WHAT YOU NEED TO DO → Read the lines of the data below and retrieve those with "isolated".

GIVEN ENTRIES →
We ran r2SCAN0 on Hf3 S2 Se3 Te1 (space group Cm) and found that its calculated minimum direct band gap is 1.600 eV. When Ag1 Sb1 Se2 (space group Pnma) is calculated with DD-r2SCANH, the calculated minimum direct band gap is 1.450 eV. We ran DFT (r2SCAN) on ordered Ga0.2Al0.8N (space group R3m) and found that its lowest zone-center optical phonon frequency (negative if imaginary) is 115.0 cm^-1, its mean κ_lat (T = 300 K) is 135.1 W/m-K, its κ_lat ⊥ c at 300 K is 171.6 W/m-K and its direction-averaged lattice contribution to the thermal conductivity at 300 K with every element isotopically pure is 140.2 W/m-K. We ran DFT (r2SCAN) on Ca2N2F (space group C2/c) (-1% biaxial strain in the (001) plane) and found that its lattice parameter a is 12.36 Å, its b is 4.028 Å, its unit cell dimension c is 6.157 Å, its crystal density is 2.901 g/cm^3, its mean nearest-neighbor separation is 1.899 Å and its shortest N–neighbor distance in the first coordination shell is 1.326 Å. We ran hybrid DFT (HSE06) on Ir1 Si2 (space group Pnnm) (remark: without LO-TO splitting) and found that its highest Γ-point phonon frequency is 482 cm^-1. When PdAu2Ga (space group Fmmm) is calculated with PET-OMat-S (machine-learned potential), the G_VRH is 22.54 GPa, the E_Hill is 63.81 GPa, the Voigt-Reuss-Hill Poisson ratio ν_VRH is 0.415, the polycrystalline longitudinal sound velocity is 3.317 km/s, the v_t (polycrystal) is 1.263 km/s and the θ_D from the mean sound velocity is 166.7 K. When ordered Mg0.5Zn0.5SiSb1.5P0.5 (space group P1) (-0.8% uniaxial deformation along [001]) is calculated with PBEsol+D3(BJ), the calculated minimum direct band gap is 0.606 eV. We ran GLLB-SC on ordered Hf0.5Zr0.5O2 (space group I-4m2) ((001) biaxial strain, ε_∥ = +1.5%, ε_⊥ = 0) and found that its calculated band gap is 7.09 eV. When Au2 In1 Sb1 (space group Pm) is calculated with DFT (r2SCAN), the density of states N(E) averaged over approximately E_F ± 0.2 eV is 0.388 states/eV per atom and the avg. Fermi velocity v_F is 9.620 10⁵ m/s. When Cd3 Se4 Sn1 (space group I-42m) is calculated with r2SCAN+D3(BJ) (remark: without LO-TO splitting), the highest Γ-point phonon frequency is 179 cm^-1. We ran DFT (PBEsol) on Zn1 Zr2 (space group C2/m) and found that its calculated band gap is 0.00 eV. We ran DFT-LDA on Cr2 Mn1 Ta1 (space group F-43m) and found that its cell volume per atom is 12.2 Å³/atom. When La2 O7 Ti2 (space group C2/m) is calculated with PET-OMAD-S (machine-learned potential) (remark: doubtful: it relaxed to a cell whose proportions differ from the given one's by over 8%), the bulk modulus B_0 is 94 GPa. When Ga3Al4P3As4 (space group R3m) is calculated with PET-OMAD-S (machine-learned potential), the cell volume per atom is 21.7 Å³/atom. When Cu1 Mn1 N1 Ni2 (space group P4/mmm) is calculated with hybrid DFT (HSE06) (remark: not the ground state), the cell volume per atom is 11.3 Å³/atom. When Al5 Ga1 N3 P3 (space group P3m1) is calculated with DFT (PBEsol), the cell volume per atom is 14.9 Å³/atom. We ran PBEsol+SOC on Ag2 Pt1 Sc1 (space group P4/mmm) (at a pressure of 10 GPa) and found that its density of states N(E) averaged over approximately E_F ± 0.2 eV is 0.658 states/eV per atom. When Cl1 Cs1 O6 Ti1 (space group P312) is calculated with DFT (r2SCAN), the lattice parameter a is 4.898 Å, the unit cell dimension c is 6.688 Å, the crystal density is 3.731 g/cm^3, the mean nearest-neighbor separation is 1.855 Å, the shortest Cl–neighbor distance in the first coordination shell is 1.674 Å and the longest Cl bond length in the first coordination shell is 1.674 Å. When Ca2 I1 N1 (space group P63/mmc) ((10-10) biaxial strain, ε = +1%) is calculated with r2SCAN+D3(BJ)-ATM, the static dielectric constant κ is 13.6. We ran PET-OMAD-S (machine-learned potential) on ordered CsSbS0.5Se1.5 (space group P1) and found that its cell volume per atom is 38.6 Å³/atom. When Cl4 La4 S3 Se1 (space group Pm) is calculated with DFT (r2SCAN), the electron effective mass m* is 0.84 m_0. When Li5 P1 Se1 (space group P4/mmm) (lattice parameters set to Li5PS values) is calculated with DFT (PBEsol), the lowest zone-center optical phonon frequency (negative if imaginary) is 140.1 cm^-1, the average electronic part of the relative permittivity is 6.132, the orientationally averaged refractive index in the long-wavelength limit is 2.476 and the birefringence n_∥ − n_⊥ relative to the optic axis is 0.011. We ran SevenNet-l3i5 (machine-learned potential) on Nb1 O4 Sc1 (space group C2/m) and found that its cell volume per atom is 14.2 Å³/atom. When Cs2O8IBr (space group I-4m2) (+1.5% biaxial strain in the (001) plane, other dimensions held) is calculated with DD-RSH-CAM, the calculated minimum direct band gap is 8.248 eV.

{"compound": "Co4MnNi4 (100)", "space_group": "I4/mmm", "system": "14.8 Å thin film", "method": "hybrid DFT (HSE06)", "remark": "doubtful: it includes the strain energy of another functional's geometry", "specific surface energy [J/m²]": 2.03}
{"compound": "AgIn2MnS4", "space_group": "I-42m", "method": "MACE-MPA-0 (machine-learned potential)", "C44 [GPa]": 15.19, "highest zone-center phonon frequency of the computed cell [cm^-1]": 289.4, "Poisson's ratio from the Hill-averaged bulk and shear moduli": 0.380, "polycrystalline longitudinal sound velocity [km/s]": 3.828, "aggregate shear-wave velocity V_S [km/s]": 1.687, "Debye temperature derived from elastic moduli [K]": 194.0}
{"compound": "CaIr2Sn2 (110)", "space_group": "P4/nmm", "system": "6.5 Å thin film", "method": "HISS+SOC", "density of electronic states g(E) within roughly 0.2 eV on either side of the Fermi level [states/eV per atom]": 0.385}
{"compound": "AuGaZn4 (110)", "space_group": "P4/mmm", "system": "9.7 Å thin film", "method": "DFT (r2SCAN)", "work function φ [eV]": 4.33}
{"compound": "HfMgO7Ti2", "space_group": "C2", "system": "neutral Hf_Ti center, 33-atom host supercell, chemical potentials taken from the elemental phases", "method": "DFT (r2SCAN)", "E_f [eV]": -0.52}
{"compound": "C2Ga13", "space_group": "R-3m", "method": "DFT (PBEsol)", "C33 [GPa]": 135.2, "C44 [GPa]": 29.94, "Poisson's ratio from the Hill-averaged bulk and shear moduli": 0.312, "polycrystalline longitudinal sound velocity [km/s]": 4.639, "aggregate shear-wave velocity V_S [km/s]": 2.426, "Debye temperature derived from elastic moduli [K]": 301.1}
{"compound": "Cd7NaO8", "space_group": "P4/mmm", "system": "two widely spaced dopants", "method": "DFT (r2SCAN)", "d_min(Na–Na) [Å]": 4.685}
{"compound": "C3Ti2Zr", "space_group": "I4/mmm", "system": "B_C center (next to 2 Ti and 4 Zr), on 1 of 15 sublattice sites", "method": "BEEF-vdW", "density of electronic states g(E) within roughly 0.4 eV on either side of the Fermi level [states/eV per atom]": 0.177}
{"compound": "Li2N5Ta3", "space_group": "C2/m", "system": "Nb_Ta center (site 2 of 3), 8.33% Nb doping", "method": "hybrid DFT (HSE06)", "density of electronic states g(E) within roughly 0.4 eV on either side of the Fermi level [states/eV per atom]": 0.088}
{"compound": "Au4Ba2Ge3Zn", "space_group": "P-4m2", "system": "neutral V_Au center (site 1 of 3), supercell of 30 atoms", "method": "DFT (PBEsol)", "density of electronic states g(E) within roughly 0.4 eV on either side of the Fermi level [states/eV per atom]": 0.446}
{"compound": "AsS", "space_group": "C2/m", "method": "vdW-DF2", "density of electronic states g(E) within roughly 0.4 eV on either side of the Fermi level [states/eV per atom]": 0.104}
{"compound": "Si2Ti", "space_group": "P3212", "system": "Mg_Si center, on 1 of 18 sublattice sites", "method": "r2SCAN+D3(BJ)-ATM+SOC", "density of electronic states g(E) within roughly 0.4 eV on either side of the Fermi level [states/eV per atom]": 0.458}
{"compound": "Ba3O9Ti2Zr", "space_group": "Amm2", "method": "DFT (r2SCAN)", "calculated largest energy gap near the Fermi level [eV]": 3.093, "calculated occupied-unoccupied gap [eV]": 3.093}
{"compound": "BrHSZr", "system": "isolated sheet", "method": "HISS", "remark": "doubtful", "electron affinity [eV]": 4.30}
{"compound": "ScZrTi2P2", "space_group": "I4mm", "system": "neutral P vacancy (next to 4 Sc, 4 Ti and 1 Zr), 30-atom cell, from the pure elements", "method": "r2SCAN+D3(BJ)", "E_f [eV]": 5.34}
{"compound": "K4Ag2SbBi", "space_group": "Amm2", "system": "neutral K vacancy (site 2 of 2), 32-atom cell", "method": "hybrid DFT (HSE06)", "remark": "doubtful", "cell spin magnetic moment [μB]": 0.998}
{"compound": "Ag3Cs3P2", "space_group": "R-3m", "system": "neutral Cs_i center, 32-atom host supercell, chemical potentials taken from the elemental phases", "method": "r2SCAN+SOC", "remark": "doubtful", "E_f [eV]": 2.47}
{"compound": "BiSe4Te", "space_group": "P-1", "system": "isolated sheet, 1L", "method": "DFT-LDA", "cleaving energy [J/m²]": 0.35}
{"compound": "AgAl3Ni2 (11-20)", "space_group": "P3m1", "system": "8.3 Å thin film", "method": "GAM", "work function φ [eV]": 4.13}
{"compound": "GaTi2 (001)", "space_group": "Cmcm", "system": "9.1 Å thin film", "method": "mBEEF", "remark": "doubtful: it includes the strain energy of another functional's geometry", "specific surface energy [J/m²]": 1.89}
{"compound": "Mg6InSn", "space_group": "P4/mmm", "method": "HSE03", "remark": "doubtful", "density of electronic states g(E) within roughly 0.4 eV on either side of the Fermi level [states/eV per atom]": 0.400}
{"compound": "ClH2NdO2 (010)", "space_group": "P21/m", "system": "3.8 Å thin film", "method": "DFT (PBEsol)", "ionisation energy [eV]": 4.52}
{"compound": "ordered Cd0.8Zn0.2S", "space_group": "R3m", "method": "DFT (PBEsol)", "CBM effective mass [m_e]": 0.12}
{"compound": "BeS2Zn (010)", "space_group": "Cm", "system": "5.4 Å thin film", "method": "DFT (r2SCAN)", "calculated direct band gap [eV]": 2.919}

EXERCISE RESULT →
{"compound": "BrHSZr", "system": "isolated sheet", "method": "HISS", "remark": "doubtful", "electron affinity [eV]": 4.30}
{"compound": "BiSe4Te", "space_group": "P-1", "system": "isolated sheet, 1L", "method": "DFT-LDA", "cleaving energy [J/m²]": 0.35}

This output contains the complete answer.